[TASK] Entries must be copied exactly, with nothing left out.

[DATA SUPPLIED]
------------------------------

Si 5.579 6.409 15.332
Si 2.754 7.689 15.271
N 4.532 7.85 15.252
N -2.245 8.891 15.275
N 7.024 9.297 15.261
Si 5.266 9.472 15.296
Si -4.032 11.603 15.282
Si 1.548 10.159 16.643
N 9.063 0.009 16.687
Si 10.83 0.191 16.707
Si 8.014 1.441 16.734
Si 1.536 2.321 16.713
N 4.76 2.513 16.717
N 2.256 3.948 16.726
Si 1.214 5.391 16.736
Si 8.339 6.239 16.748
N 2.235 6.85 16.725
N -4.535 7.862 16.729
Si -2.768 8.047 16.713
Si -5.581 9.294 16.711
N -0.22 10.321 16.67
N 4.762 10.341 16.729
N -4.55 10.744 16.715
N -0.234 2.487 16.764
N 9.043 2.889 16.76
Si 4.02 4.129 16.751
N -2.042 6.426 16.761
N 6.566 6.408 16.769
N 4.527 0.008 18.113
N 2.018 1.448 18.149
Si 5.242 1.632 18.146
N -2.255 8.896 18.144
N 2.023 9.295 18.113
Si -1.221 10.344 18.118
Si -4.04 11.597 18.146
N 11.334 1.045 18.152
N 7.016 1.46 18.157
Si -1.232 2.495 18.198
Si 9.554 3.75 18.2
N -2.274 3.933 18.22
N 4.538 4.981 18.19
N 0.215 5.398 18.171
N 8.813 5.362 18.182
Si -1.553 5.556 18.199
Si 5.568 6.431 18.208
Si 2.757 7.676 18.174
N 4.521 7.86 18.197
N 7.008 9.317 18.157
Si 5.238 9.481 18.183
N 9.056 0.002 19.617
Si 10.822 0.195 19.586
Si 8.019 1.447 19.583
Si 1.525 2.32 19.583
N -0.247 2.483 19.641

------------------------------

[SOLUTION FOR THIS TASK]
Si 5.579 6.409 15.332
Si 2.754 7.689 15.271
N 4.532 7.85 15.252
N -2.245 8.891 15.275
N 7.024 9.297 15.261
Si 5.266 9.472 15.296
Si -4.032 11.603 15.282
Si 1.548 10.159 16.643
N 9.063 0.009 16.687
Si 10.83 0.191 16.707
Si 8.014 1.441 16.734
Si 1.536 2.321 16.713
N 4.76 2.513 16.717
N 2.256 3.948 16.726
Si 1.214 5.391 16.736
Si 8.339 6.239 16.748
N 2.235 6.85 16.725
N -4.535 7.862 16.729
Si -2.768 8.047 16.713
Si -5.581 9.294 16.711
N -0.22 10.321 16.67
N 4.762 10.341 16.729
N -4.55 10.744 16.715
N -0.234 2.487 16.764
N 9.043 2.889 16.76
Si 4.02 4.129 16.751
N -2.042 6.426 16.761
N 6.566 6.408 16.769
N 4.527 0.008 18.113
N 2.018 1.448 18.149
Si 5.242 1.632 18.146
N -2.255 8.896 18.144
N 2.023 9.295 18.113
Si -1.221 10.344 18.118
Si -4.04 11.597 18.146
N 11.334 1.045 18.152
N 7.016 1.46 18.157
Si -1.232 2.495 18.198
Si 9.554 3.75 18.2
N -2.274 3.933 18.22
N 4.538 4.981 18.19
N 0.215 5.398 18.171
N 8.813 5.362 18.182
Si -1.553 5.556 18.199
Si 5.568 6.431 18.208
Si 2.757 7.676 18.174
N 4.521 7.86 18.197
N 7.008 9.317 18.157
Si 5.238 9.481 18.183
N 9.056 0.002 19.617
Si 10.822 0.195 19.586
Si 8.019 1.447 19.583
Si 1.525 2.32 19.583
N -0.247 2.483 19.641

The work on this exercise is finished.